TASK INSTRUCTIONS:
The lines below are to be quoted exactly, from the first through the one that contains "[ML-r2SCAN+rVV10 with HSE06 band edges] Sr(001)".

WORKING DATA:

Properties predicted by machine learning for possibly hypothetical materials (not calculations)

| compound | symmetry | functional | remark | result |
|---|---|---|---|---|
| cubic CoZn7 | Fm-3m | ML-r2SCAN meta-GGA | without LO-TO splitting | highest zone-center phonon frequency 221 cm-1 |
| Rb2Al4Si2AgIr8Pd | P-3m1 | ML-r2SCAN meta-GGA | - | bulk modulus 76 GPa |
| WMnPt6 | P4/mmm | ML-r2SCAN meta-GGA | - | bulk modulus 258 GPa |
| HfW2 on a Si (111) substrate | - | ML-r2SCAN with HSE06 band edges | this method failed a lab check | electron barrier 0.3 eV |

Predictions of a model fitted to DFT (not simulated directly).

[ML-r2SCAN+rVV10 with HSE06 band edges] LaAlO3 (10−14) (rhombohedral perovskite structure) with a Sn (100) overlayer: n-type barrier height = 1.38 eV
[ML-r2SCAN+rVV10 with HSE06 band edges] Bi(0001) on In2O3(01−12) (corundum structure): n-type barrier height = 0.05 eV
[ML-r2SCAN+rVV10 with HSE06 band edges] Sr(001) on K-ended KMgF3(001) (cubic perovskite structure): n-type barrier height = 1.93 eV
[ML-r2SCAN+rVV10 with HSE06 band edges] LaGaO3 (120) (orthorhombic perovskite structure) with a CuPd (110) overlayer: n-type barrier height = 2.79 eV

Surrogate-model predictions for known or invented materials.

- ordered CuSiSb0.5P1.5 (C2, No. 5): ML-r2SCAN mean linear CTE at room temperature 7.4 10⁻⁶/K
- Hf5Ti6Tl4N6 (Pm-3m, No. 221): ML-r2SCAN, quasi-harmonic to first order mean linear thermal expansion coefficient at room temperature from r2SCAN 8.2 10⁻⁶/K
- YWB2 (Pnma, No. 62): ML-r2SCAN, quasi-harmonic to first order mean linear thermal expansion coefficient at room temperature from r2SCAN 5.9 10⁻⁶/K
- Mg2Al2O5 (P2/m): ML-r2SCAN, quasi-harmonic to first order mean linear thermal expansion coefficient at room temperature from r2SCAN 7.7 10⁻⁶/K
- K2CeAs2O6 (P-3m1, No. 164): ML-r2SCAN mean linear CTE at room temperature 16.2 10⁻⁶/K
- wurtzite-stannite Cu2CdSiSe4: ML-r2SCAN+rVV10, quasi-harmonic to first order mean linear thermal expansion coefficient at room temperature from r2SCAN 9.3 10⁻⁶/K
- ScHf4Rh5 (P4/mmm, No. 123): ML-r2SCAN mean linear CTE at room temperature 9.2 10⁻⁶/K
- Hf3AlGa (Cmcm, No. 63): ML-r2SCAN mean linear CTE at room temperature 8.2 10⁻⁶/K
- CsYLa4Zr2N8 (I-4m2, No. 119): ML-r2SCAN, quasi-harmonic to first order mean linear thermal expansion coefficient at room temperature from r2SCAN 8.5 10⁻⁶/K
- CuRu (Pm-3m, No. 221): ML-r2SCAN mean linear CTE at room temperature 10.8 10⁻⁶/K
- GaTiAsO6 (Pnc2, No. 30): ML-r2SCAN, quasi-harmonic to first order mean linear thermal expansion coefficient at room temperature from r2SCAN 6.5 10⁻⁶/K
- BiSbO4 (C2/c): ML-r2SCAN mean linear CTE at room temperature 7.7 10⁻⁶/K
- Mg4AuHg3 (P4, No. 75): ML-r2SCAN, quasi-harmonic to first order mean linear thermal expansion coefficient at room temperature from r2SCAN 22.1 10⁻⁶/K
- Ge3Si13 (P1): ML-r2SCAN, quasi-harmonic to first order mean linear thermal expansion coefficient at room temperature from r2SCAN 3.6 10⁻⁶/K
- scandium tantalate (P2/c, No. 13): ML-r2SCAN, quasi-harmonic to first order mean linear thermal expansion coefficient at room temperature from r2SCAN 4.3 10⁻⁶/K
- CaEuF4 (I41/amd, No. 141): ML-r2SCAN, quasi-harmonic to first order mean linear thermal expansion coefficient at room temperature from r2SCAN 19.0 10⁻⁶/K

ML-r2SCAN+rVV10 predicts that Ca3SnPb2Cl18 (P42212) has a valence-band hole effective mass of 7.0 m_e.
ML-DFT-r2SCAN gives the (111) surface of RaScSi6 (Pm-3m) a meta-GGA (r2SCAN) adsorption energy for *N of -0.87 eV.
ML-DFT-r2SCAN gives CaPd2AsS (No. 139) an ωp of 3.82 eV.
ML-r2SCAN+rVV10 gives amorphous Ge14Te51S35 (remark: a learned potential made the glass) a density of 4.48 g/cm^3.
ML-DFT-r2SCAN gives ScGaB2O6 (No. 15) an estimated energy band gap of 4.91 eV.
ML-r2SCAN+rVV10 predicts that the Tm_Rb–Rb_Tm double antisite in RbTmSiS4 (No. 62) (charge: 0) has an E_f (close antisite pair) of 3.50 eV.
ML-r2SCAN with HSE06 band edges predicts that Lu on Ga's site in LuGaO3 (R-3c) (remark: further charges may be stable) has a (-/0) level relative to the valence band maximum of 5.77 eV.
ML-r2SCAN+rVV10 gives TaS2(0001) on ScAlN2(010) [wurtzite (10-10)] (remark: this method failed a lab check) a W_sep of 1.17 J m⁻².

EXPECTED ANSWER:
Properties predicted by machine learning for possibly hypothetical materials (not calculations)

| compound | symmetry | functional | remark | result |
|---|---|---|---|---|
| cubic CoZn7 | Fm-3m | ML-r2SCAN meta-GGA | without LO-TO splitting | highest zone-center phonon frequency 221 cm-1 |
| Rb2Al4Si2AgIr8Pd | P-3m1 | ML-r2SCAN meta-GGA | - | bulk modulus 76 GPa |
| WMnPt6 | P4/mmm | ML-r2SCAN meta-GGA | - | bulk modulus 258 GPa |
| HfW2 on a Si (111) substrate | - | ML-r2SCAN with HSE06 band edges | this method failed a lab check | electron barrier 0.3 eV |

Predictions of a model fitted to DFT (not simulated directly).

[ML-r2SCAN+rVV10 with HSE06 band edges] LaAlO3 (10−14) (rhombohedral perovskite structure) with a Sn (100) overlayer: n-type barrier height = 1.38 eV
[ML-r2SCAN+rVV10 with HSE06 band edges] Bi(0001) on In2O3(01−12) (corundum structure): n-type barrier height = 0.05 eV
[ML-r2SCAN+rVV10 with HSE06 band edges] Sr(001) on K-ended KMgF3(001) (cubic perovskite structure): n-type barrier height = 1.93 eV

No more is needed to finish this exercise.